▶ **TASK DESCRIPTION**
Repeat the entries that appear below, exactly and in full.

▶ **Stored data**

Calculated properties

| Compound | Symmetry | Case | Method | Remark | Result |
|---|---|---|---|---|---|
| Ti₂NbIn | P4/mmm | - | r2SCAN meta-GGA | - | in-plane ρλ product 8.305 10⁻¹⁶ Ω m²; c-axis resistivity–mean free path product 20.41 10⁻¹⁶ Ω m² |
| ZrMn2O6 | P-31m | - | DFT (PBEsol) | not the ground state | highest spin magnetic moment among all atomic sites 2.490 μ_B |
| BaAu₂SiTe₃Se | P1 | +0.8% uniaxial deformation along [100] | WC | - | calculated smallest valence-to-conduction band gap at the same k-point 0.813 eV |
| Si₄GeC₃ | P4̄3m | (001) plane strained biaxially by -0.8% | r2SCAN meta-GGA | without LO-TO splitting | highest-frequency Γ mode without LO–TO splitting 674 1/cm |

Calculated properties

Task: estimate the PBEsol+DMFT result for the (100) facet of PdAu (Pmma, no. 51) (slab thickness = 4.7 Å).
Answer: maximum PM-phase persistent d-shell moment 0.055 Bohr magnetons, largest instantaneous d-shell moment m_inst 0.629 Bohr magnetons and quasiparticle mass enhancement 1.092

Q: What does HISS give for NiPS (P2_1/c, no. 14)?
A: The computed bandgap energy is 0.00 eV.

Task: estimate the BEEF-vdW result for ordered BaMg0.5Cd0.5 (P4/mmm, no. 123).
Answer: enthalpy of formation -0.22 eV per atom

Task: estimate the SCAN+rVV10 result for neutral antisite Al on the P sublattice (Al_P) (site 2 of 4) in Ga5AlP6 (Pmm2, no. 25) (24-atom simulation cell, with respect to the elemental phases) (remark: doubtful: it includes the strain energy of another functional's geometry).
Answer: formation energy E_f 3.08 eV

Q: What does LDA give for a thin film exposing the (0001) face of Fe2Co2Ge (around 12 Å in thickness, indices relative to the ordered structure's axes, outermost Fe exchanged for Ru)?
A: The average DOS within approximately ±0.2 eV of the Fermi level is 1.036 states/eV per atom, the spin polarization near the Fermi level is -39.35 % and the maximum local spin moment is 2.286 Bohr magnetons.

Q: What does LDA give for BaSrMgS2I2 (I4mm, no. 107)?
A: The m_e* is 0.44 mₑ.

Task: estimate the HSE06 result for a neutral S vacancy in LiNiSO4F (P-1) (32-atom cell, from the pure elements).
Answer: formation energy E_f 10.04 eV

Q: What does r2SCAN+rVV10 give for W at the Ti position (W_Ti) (site 1 of 4) in Ti8CN4 (P-4m2, no. 115) (1-in-16 replacement)?
A: The ΔE_sub is 1.88 eV.

Task: estimate the PBEsol result for the (11-20) facet of NiSnBi (R-3m, no. 166) (slab thickness = 6.4 Å) (remark: doubtful).
Answer: average DOS within approximately ±0.2 eV of the Fermi level 0.712 states/eV per atom

Task: estimate the r2SCAN result for the (010) facet of TaNb2W2Si10 (Fmmm, no. 69) (slab thickness = 8.0 Å).
Answer: computed bandgap energy 0.00 eV

Q: What does LDA give for V substituting for Sn in L12 Ni3Sn (Pm-3m) (1 in 8)?
A: The average DOS within approximately ±0.4 eV of the Fermi level is 0.624 states/eV per atom.

Task: estimate the HSE06 result for NbZrTi2As2 (Cmcm, no. 63).
Answer: computed bandgap energy 0.00 eV

Q: What does PBEsol+SOC give for Fe substituting for Si (site 3 of 3) in SrSiO3 (P-1) (1 in 6)?
A: The net spin magnetisation per cell is 3.997 Bohr magnetons, the maximum local spin moment is 2.965 Bohr magnetons and the max. abs. orbital moment on a single atom is 0.006 Bohr magnetons.

Task: estimate the SCAN result for a neutral P self-interstitial (P_i) in In3Al5PAs7 (Pm, no. 6) (32-atom simulation cell, with respect to the elemental phases) (remark: doubtful: it includes the strain energy of another functional's geometry).
Answer: formation energy E_f 3.09 eV

Q: What does PBEsol give for Sb at the Te position (Sb_Te) (next to 3 Ge and 2 La) in LaAgGeTe3 (P2_1/m, no. 11) (1-in-12 replacement)?
A: The computed largest gap near E_F is 0.571 eV and the computed HOMO-LUMO energy gap ΔE_HL is 0.000 eV.

Q: What does HSE06 give for the (001) surface of MnNi3Ga (C2/c) (8.2 Å film)?
A: The computed bandgap energy is 0.00 eV.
First-principles data

r2SCAN meta-GGA gives CePtAl (Pnma) a ρ_calc of 9.57 g cm⁻³, an energy relative to competing phases of -36 meV atom⁻¹, a cohesive energy E_c of 5.53 eV/atom and a N(E_F) of 0.93 per eV per atom.

r2SCAN+U gives the copper nickel fluoride CuNiF5 (Cc, No. 9) an atomic volume of 10.9 A^3/atom.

Calculated properties

Ti_Hf substitutional defect in the TiN(001)/m-HfO2(010)/TiN(001) heterostructure, 3.3 Å from the electrode's outer plane at interface 1, in the monoclinic HfO2, at a site bonded to 7 O, 9.4×10¹³ per cm² | r²SCAN (remark: one site in one model; includes another atom's leaving its site; includes a wider rearrangement of the stack; not checked against measurements) | formation energy at the electrode's Fermi level (against hcp Ti and hcp Hf): 1.05 eV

▶ **RESPONSE FOR THIS EXERCISE**
Calculated properties

| Compound | Symmetry | Case | Method | Remark | Result |
|---|---|---|---|---|---|
| Ti₂NbIn | P4/mmm | - | r2SCAN meta-GGA | - | in-plane ρλ product 8.305 10⁻¹⁶ Ω m²; c-axis resistivity–mean free path product 20.41 10⁻¹⁶ Ω m² |
| ZrMn2O6 | P-31m | - | DFT (PBEsol) | not the ground state | highest spin magnetic moment among all atomic sites 2.490 μ_B |
| BaAu₂SiTe₃Se | P1 | +0.8% uniaxial deformation along [100] | WC | - | calculated smallest valence-to-conduction band gap at the same k-point 0.813 eV |
| Si₄GeC₃ | P4̄3m | (001) plane strained biaxially by -0.8% | r2SCAN meta-GGA | without LO-TO splitting | highest-frequency Γ mode without LO–TO splitting 674 1/cm |

Calculated properties

Task: estimate the PBEsol+DMFT result for the (100) facet of PdAu (Pmma, no. 51) (slab thickness = 4.7 Å).
Answer: maximum PM-phase persistent d-shell moment 0.055 Bohr magnetons, largest instantaneous d-shell moment m_inst 0.629 Bohr magnetons and quasiparticle mass enhancement 1.092

Q: What does HISS give for NiPS (P2_1/c, no. 14)?
A: The computed bandgap energy is 0.00 eV.

Task: estimate the BEEF-vdW result for ordered BaMg0.5Cd0.5 (P4/mmm, no. 123).
Answer: enthalpy of formation -0.22 eV per atom

Task: estimate the SCAN+rVV10 result for neutral antisite Al on the P sublattice (Al_P) (site 2 of 4) in Ga5AlP6 (Pmm2, no. 25) (24-atom simulation cell, with respect to the elemental phases) (remark: doubtful: it includes the strain energy of another functional's geometry).
Answer: formation energy E_f 3.08 eV

Q: What does LDA give for a thin film exposing the (0001) face of Fe2Co2Ge (around 12 Å in thickness, indices relative to the ordered structure's axes, outermost Fe exchanged for Ru)?
A: The average DOS within approximately ±0.2 eV of the Fermi level is 1.036 states/eV per atom, the spin polarization near the Fermi level is -39.35 % and the maximum local spin moment is 2.286 Bohr magnetons.

Q: What does LDA give for BaSrMgS2I2 (I4mm, no. 107)?
A: The m_e* is 0.44 mₑ.

Task: estimate the HSE06 result for a neutral S vacancy in LiNiSO4F (P-1) (32-atom cell, from the pure elements).
Answer: formation energy E_f 10.04 eV

Q: What does r2SCAN+rVV10 give for W at the Ti position (W_Ti) (site 1 of 4) in Ti8CN4 (P-4m2, no. 115) (1-in-16 replacement)?
A: The ΔE_sub is 1.88 eV.

Task: estimate the PBEsol result for the (11-20) facet of NiSnBi (R-3m, no. 166) (slab thickness = 6.4 Å) (remark: doubtful).
Answer: average DOS within approximately ±0.2 eV of the Fermi level 0.712 states/eV per atom

Task: estimate the r2SCAN result for the (010) facet of TaNb2W2Si10 (Fmmm, no. 69) (slab thickness = 8.0 Å).
Answer: computed bandgap energy 0.00 eV

Q: What does LDA give for V substituting for Sn in L12 Ni3Sn (Pm-3m) (1 in 8)?
A: The average DOS within approximately ±0.4 eV of the Fermi level is 0.624 states/eV per atom.

Task: estimate the HSE06 result for NbZrTi2As2 (Cmcm, no. 63).
Answer: computed bandgap energy 0.00 eV

Q: What does PBEsol+SOC give for Fe substituting for Si (site 3 of 3) in SrSiO3 (P-1) (1 in 6)?
A: The net spin magnetisation per cell is 3.997 Bohr magnetons, the maximum local spin moment is 2.965 Bohr magnetons and the max. abs. orbital moment on a single atom is 0.006 Bohr magnetons.

Task: estimate the SCAN result for a neutral P self-interstitial (P_i) in In3Al5PAs7 (Pm, no. 6) (32-atom simulation cell, with respect to the elemental phases) (remark: doubtful: it includes the strain energy of another functional's geometry).
Answer: formation energy E_f 3.09 eV

Q: What does PBEsol give for Sb at the Te position (Sb_Te) (next to 3 Ge and 2 La) in LaAgGeTe3 (P2_1/m, no. 11) (1-in-12 replacement)?
A: The computed largest gap near E_F is 0.571 eV and the computed HOMO-LUMO energy gap ΔE_HL is 0.000 eV.

Q: What does HSE06 give for the (001) surface of MnNi3Ga (C2/c) (8.2 Å film)?
A: The computed bandgap energy is 0.00 eV.
First-principles data

r2SCAN meta-GGA gives CePtAl (Pnma) a ρ_calc of 9.57 g cm⁻³, an energy relative to competing phases of -36 meV atom⁻¹, a cohesive energy E_c of 5.53 eV/atom and a N(E_F) of 0.93 per eV per atom.

r2SCAN+U gives the copper nickel fluoride CuNiF5 (Cc, No. 9) an atomic volume of 10.9 A^3/atom.

Calculated properties

Ti_Hf substitutional defect in the TiN(001)/m-HfO2(010)/TiN(001) heterostructure, 3.3 Å from the electrode's outer plane at interface 1, in the monoclinic HfO2, at a site bonded to 7 O, 9.4×10¹³ per cm² | r²SCAN (remark: one site in one model; includes another atom's leaving its site; includes a wider rearrangement of the stack; not checked against measurements) | formation energy at the electrode's Fermi level (against hcp Ti and hcp Hf): 1.05 eV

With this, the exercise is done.